## EXERCISE INSTRUCTIONS
Using the data that follows, say how many lines contain the word "found", giving the number by itself.

(RECORDS SHOWN Opens)

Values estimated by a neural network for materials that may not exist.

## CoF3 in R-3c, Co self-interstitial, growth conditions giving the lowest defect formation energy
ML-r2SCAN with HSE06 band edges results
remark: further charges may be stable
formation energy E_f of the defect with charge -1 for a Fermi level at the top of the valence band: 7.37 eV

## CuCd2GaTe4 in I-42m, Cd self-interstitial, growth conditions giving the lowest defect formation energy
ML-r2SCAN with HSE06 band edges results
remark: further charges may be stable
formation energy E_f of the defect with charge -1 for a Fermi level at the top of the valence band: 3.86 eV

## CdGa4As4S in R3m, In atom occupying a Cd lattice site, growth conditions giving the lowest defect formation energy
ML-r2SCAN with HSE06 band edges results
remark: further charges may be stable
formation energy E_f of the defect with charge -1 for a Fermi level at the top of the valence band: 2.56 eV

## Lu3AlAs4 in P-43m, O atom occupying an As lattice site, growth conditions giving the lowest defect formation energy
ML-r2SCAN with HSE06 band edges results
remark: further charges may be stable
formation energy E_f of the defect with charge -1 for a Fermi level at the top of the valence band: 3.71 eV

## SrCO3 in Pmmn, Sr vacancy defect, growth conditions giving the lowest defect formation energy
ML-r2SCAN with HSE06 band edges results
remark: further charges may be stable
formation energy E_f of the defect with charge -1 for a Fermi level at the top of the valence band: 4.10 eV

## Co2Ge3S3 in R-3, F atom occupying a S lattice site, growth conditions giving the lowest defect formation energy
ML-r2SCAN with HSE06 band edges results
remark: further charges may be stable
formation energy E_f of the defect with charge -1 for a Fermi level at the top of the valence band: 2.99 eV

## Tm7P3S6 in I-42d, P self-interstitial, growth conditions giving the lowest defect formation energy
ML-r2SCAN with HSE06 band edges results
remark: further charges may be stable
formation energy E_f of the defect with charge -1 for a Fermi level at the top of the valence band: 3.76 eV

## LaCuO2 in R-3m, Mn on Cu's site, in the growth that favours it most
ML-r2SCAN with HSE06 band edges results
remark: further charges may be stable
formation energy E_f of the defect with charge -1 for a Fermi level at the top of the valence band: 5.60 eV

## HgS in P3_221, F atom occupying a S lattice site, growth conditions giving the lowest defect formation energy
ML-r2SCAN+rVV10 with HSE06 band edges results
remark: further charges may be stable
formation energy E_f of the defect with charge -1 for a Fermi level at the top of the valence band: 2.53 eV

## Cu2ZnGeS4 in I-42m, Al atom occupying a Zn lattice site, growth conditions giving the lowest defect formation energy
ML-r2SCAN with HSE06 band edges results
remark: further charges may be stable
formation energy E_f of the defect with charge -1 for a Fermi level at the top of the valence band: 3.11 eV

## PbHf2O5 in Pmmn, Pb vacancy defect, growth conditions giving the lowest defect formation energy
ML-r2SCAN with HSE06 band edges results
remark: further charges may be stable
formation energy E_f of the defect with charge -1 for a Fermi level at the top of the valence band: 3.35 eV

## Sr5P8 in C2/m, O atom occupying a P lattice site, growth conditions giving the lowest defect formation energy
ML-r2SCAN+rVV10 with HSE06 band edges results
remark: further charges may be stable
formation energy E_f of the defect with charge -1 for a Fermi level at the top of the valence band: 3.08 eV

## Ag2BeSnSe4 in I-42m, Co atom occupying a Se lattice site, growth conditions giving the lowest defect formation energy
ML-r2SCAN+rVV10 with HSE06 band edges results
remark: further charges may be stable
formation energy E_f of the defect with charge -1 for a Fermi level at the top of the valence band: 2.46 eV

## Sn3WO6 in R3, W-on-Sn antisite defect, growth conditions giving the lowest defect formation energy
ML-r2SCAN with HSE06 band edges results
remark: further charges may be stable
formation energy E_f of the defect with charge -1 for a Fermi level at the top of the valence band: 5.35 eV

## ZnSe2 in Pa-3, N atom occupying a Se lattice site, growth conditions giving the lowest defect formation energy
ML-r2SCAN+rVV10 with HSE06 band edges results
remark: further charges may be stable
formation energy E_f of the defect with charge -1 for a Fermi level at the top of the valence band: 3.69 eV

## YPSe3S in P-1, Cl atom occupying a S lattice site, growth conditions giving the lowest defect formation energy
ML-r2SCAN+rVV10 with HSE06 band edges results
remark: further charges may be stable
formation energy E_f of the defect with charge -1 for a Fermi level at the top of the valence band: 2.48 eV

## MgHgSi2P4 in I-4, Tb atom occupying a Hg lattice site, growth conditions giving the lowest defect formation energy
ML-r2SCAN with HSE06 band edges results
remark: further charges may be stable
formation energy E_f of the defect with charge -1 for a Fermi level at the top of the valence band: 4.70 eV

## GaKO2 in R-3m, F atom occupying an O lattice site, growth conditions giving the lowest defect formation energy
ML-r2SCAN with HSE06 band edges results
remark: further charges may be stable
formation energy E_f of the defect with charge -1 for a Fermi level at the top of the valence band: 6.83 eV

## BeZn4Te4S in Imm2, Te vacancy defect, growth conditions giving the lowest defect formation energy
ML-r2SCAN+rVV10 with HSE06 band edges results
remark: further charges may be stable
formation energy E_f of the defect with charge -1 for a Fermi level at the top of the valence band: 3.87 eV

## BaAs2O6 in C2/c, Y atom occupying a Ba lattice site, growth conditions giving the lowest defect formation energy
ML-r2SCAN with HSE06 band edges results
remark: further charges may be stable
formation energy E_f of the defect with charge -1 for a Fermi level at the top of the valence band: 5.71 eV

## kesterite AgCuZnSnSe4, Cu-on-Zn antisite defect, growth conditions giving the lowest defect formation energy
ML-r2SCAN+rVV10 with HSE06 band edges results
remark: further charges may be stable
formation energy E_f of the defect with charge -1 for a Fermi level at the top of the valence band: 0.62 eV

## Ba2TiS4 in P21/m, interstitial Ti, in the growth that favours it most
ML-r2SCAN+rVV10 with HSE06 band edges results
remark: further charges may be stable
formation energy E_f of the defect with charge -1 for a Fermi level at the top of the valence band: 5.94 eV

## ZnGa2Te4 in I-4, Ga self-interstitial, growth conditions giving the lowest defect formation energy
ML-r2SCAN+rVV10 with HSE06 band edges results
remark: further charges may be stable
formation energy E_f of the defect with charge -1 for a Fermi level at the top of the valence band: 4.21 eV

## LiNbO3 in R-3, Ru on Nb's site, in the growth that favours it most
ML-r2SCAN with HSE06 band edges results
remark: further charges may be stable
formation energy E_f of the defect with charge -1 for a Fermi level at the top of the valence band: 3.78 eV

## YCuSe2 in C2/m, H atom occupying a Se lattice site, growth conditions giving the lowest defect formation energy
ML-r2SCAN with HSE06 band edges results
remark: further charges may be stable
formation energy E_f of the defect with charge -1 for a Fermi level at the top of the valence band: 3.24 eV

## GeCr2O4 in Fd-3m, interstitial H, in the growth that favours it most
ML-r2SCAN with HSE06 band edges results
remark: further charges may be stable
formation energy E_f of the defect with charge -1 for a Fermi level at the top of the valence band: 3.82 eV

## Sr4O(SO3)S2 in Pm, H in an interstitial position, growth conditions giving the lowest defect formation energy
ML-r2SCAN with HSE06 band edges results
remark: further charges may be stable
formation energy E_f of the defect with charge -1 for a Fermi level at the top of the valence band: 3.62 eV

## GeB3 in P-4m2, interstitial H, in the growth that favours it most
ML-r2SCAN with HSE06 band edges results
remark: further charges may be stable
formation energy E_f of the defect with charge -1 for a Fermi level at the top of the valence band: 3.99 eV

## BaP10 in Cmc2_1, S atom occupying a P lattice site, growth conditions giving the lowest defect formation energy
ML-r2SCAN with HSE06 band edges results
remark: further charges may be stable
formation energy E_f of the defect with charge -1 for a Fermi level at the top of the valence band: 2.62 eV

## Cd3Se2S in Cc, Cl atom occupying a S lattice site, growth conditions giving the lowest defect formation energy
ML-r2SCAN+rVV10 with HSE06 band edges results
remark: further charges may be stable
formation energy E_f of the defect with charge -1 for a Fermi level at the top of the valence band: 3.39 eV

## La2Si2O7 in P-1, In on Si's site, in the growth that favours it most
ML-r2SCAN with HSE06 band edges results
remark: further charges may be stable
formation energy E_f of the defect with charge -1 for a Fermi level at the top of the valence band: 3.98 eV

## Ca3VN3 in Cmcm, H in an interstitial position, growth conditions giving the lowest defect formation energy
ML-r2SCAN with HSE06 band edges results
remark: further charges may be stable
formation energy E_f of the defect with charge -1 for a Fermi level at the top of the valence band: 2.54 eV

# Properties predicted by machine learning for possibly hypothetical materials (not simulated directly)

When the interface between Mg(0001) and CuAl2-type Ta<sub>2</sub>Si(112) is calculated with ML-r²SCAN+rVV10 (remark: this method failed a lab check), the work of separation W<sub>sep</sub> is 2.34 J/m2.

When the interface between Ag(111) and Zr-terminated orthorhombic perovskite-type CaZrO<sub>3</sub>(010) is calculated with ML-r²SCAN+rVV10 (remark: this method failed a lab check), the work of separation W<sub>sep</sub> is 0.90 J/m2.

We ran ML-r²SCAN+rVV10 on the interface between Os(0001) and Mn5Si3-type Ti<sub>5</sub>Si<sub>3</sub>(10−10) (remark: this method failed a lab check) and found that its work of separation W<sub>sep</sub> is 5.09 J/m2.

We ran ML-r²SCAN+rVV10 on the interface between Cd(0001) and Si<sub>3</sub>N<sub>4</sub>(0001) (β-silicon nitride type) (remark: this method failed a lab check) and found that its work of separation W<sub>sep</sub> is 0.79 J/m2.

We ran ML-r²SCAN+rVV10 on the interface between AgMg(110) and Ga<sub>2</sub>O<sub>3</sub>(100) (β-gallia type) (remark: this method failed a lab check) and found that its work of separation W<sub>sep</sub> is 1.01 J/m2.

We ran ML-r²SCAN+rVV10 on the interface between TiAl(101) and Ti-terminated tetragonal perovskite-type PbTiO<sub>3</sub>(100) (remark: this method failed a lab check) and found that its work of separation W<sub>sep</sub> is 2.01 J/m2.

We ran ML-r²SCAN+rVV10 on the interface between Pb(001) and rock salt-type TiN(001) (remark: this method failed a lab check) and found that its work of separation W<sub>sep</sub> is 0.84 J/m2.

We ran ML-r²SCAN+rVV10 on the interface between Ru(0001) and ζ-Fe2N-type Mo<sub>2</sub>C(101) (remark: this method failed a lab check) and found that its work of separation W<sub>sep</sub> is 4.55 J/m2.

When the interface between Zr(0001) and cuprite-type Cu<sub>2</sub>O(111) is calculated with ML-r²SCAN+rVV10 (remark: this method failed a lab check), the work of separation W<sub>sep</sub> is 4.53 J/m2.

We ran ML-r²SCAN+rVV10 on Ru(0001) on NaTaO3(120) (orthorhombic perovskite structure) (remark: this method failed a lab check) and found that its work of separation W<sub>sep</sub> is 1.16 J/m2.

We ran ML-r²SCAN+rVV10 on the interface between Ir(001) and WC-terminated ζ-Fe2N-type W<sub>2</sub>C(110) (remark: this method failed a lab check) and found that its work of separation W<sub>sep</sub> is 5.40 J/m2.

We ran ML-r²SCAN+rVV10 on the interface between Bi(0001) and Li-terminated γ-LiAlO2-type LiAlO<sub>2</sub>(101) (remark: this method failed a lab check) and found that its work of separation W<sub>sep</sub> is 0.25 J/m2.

(RECORDS SHOWN Closes)

## PROBLEM SOLUTION
9